- [Required action]: From the first line to the last, transcribe the material exactly.

- [Data excerpt]:
▼

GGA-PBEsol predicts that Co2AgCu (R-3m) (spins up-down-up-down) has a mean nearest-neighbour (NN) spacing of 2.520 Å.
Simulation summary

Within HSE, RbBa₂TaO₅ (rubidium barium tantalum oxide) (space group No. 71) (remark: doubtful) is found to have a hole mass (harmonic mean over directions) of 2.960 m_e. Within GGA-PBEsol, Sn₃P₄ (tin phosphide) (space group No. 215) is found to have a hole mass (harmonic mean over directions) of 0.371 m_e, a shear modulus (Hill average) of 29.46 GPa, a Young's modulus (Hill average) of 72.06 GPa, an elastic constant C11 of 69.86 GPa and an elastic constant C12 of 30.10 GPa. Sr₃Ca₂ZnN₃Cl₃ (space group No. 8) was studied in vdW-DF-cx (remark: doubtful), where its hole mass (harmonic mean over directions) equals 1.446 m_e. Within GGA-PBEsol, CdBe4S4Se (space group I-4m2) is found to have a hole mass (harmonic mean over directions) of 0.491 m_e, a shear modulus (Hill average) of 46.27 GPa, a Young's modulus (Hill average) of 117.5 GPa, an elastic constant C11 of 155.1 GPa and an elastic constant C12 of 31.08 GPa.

▲

- [Final answer]:
GGA-PBEsol predicts that Co2AgCu (R-3m) (spins up-down-up-down) has a mean nearest-neighbour (NN) spacing of 2.520 Å.
Simulation summary

Within HSE, RbBa₂TaO₅ (rubidium barium tantalum oxide) (space group No. 71) (remark: doubtful) is found to have a hole mass (harmonic mean over directions) of 2.960 m_e. Within GGA-PBEsol, Sn₃P₄ (tin phosphide) (space group No. 215) is found to have a hole mass (harmonic mean over directions) of 0.371 m_e, a shear modulus (Hill average) of 29.46 GPa, a Young's modulus (Hill average) of 72.06 GPa, an elastic constant C11 of 69.86 GPa and an elastic constant C12 of 30.10 GPa. Sr₃Ca₂ZnN₃Cl₃ (space group No. 8) was studied in vdW-DF-cx (remark: doubtful), where its hole mass (harmonic mean over directions) equals 1.446 m_e. Within GGA-PBEsol, CdBe4S4Se (space group I-4m2) is found to have a hole mass (harmonic mean over directions) of 0.491 m_e, a shear modulus (Hill average) of 46.27 GPa, a Young's modulus (Hill average) of 117.5 GPa, an elastic constant C11 of 155.1 GPa and an elastic constant C12 of 31.08 GPa.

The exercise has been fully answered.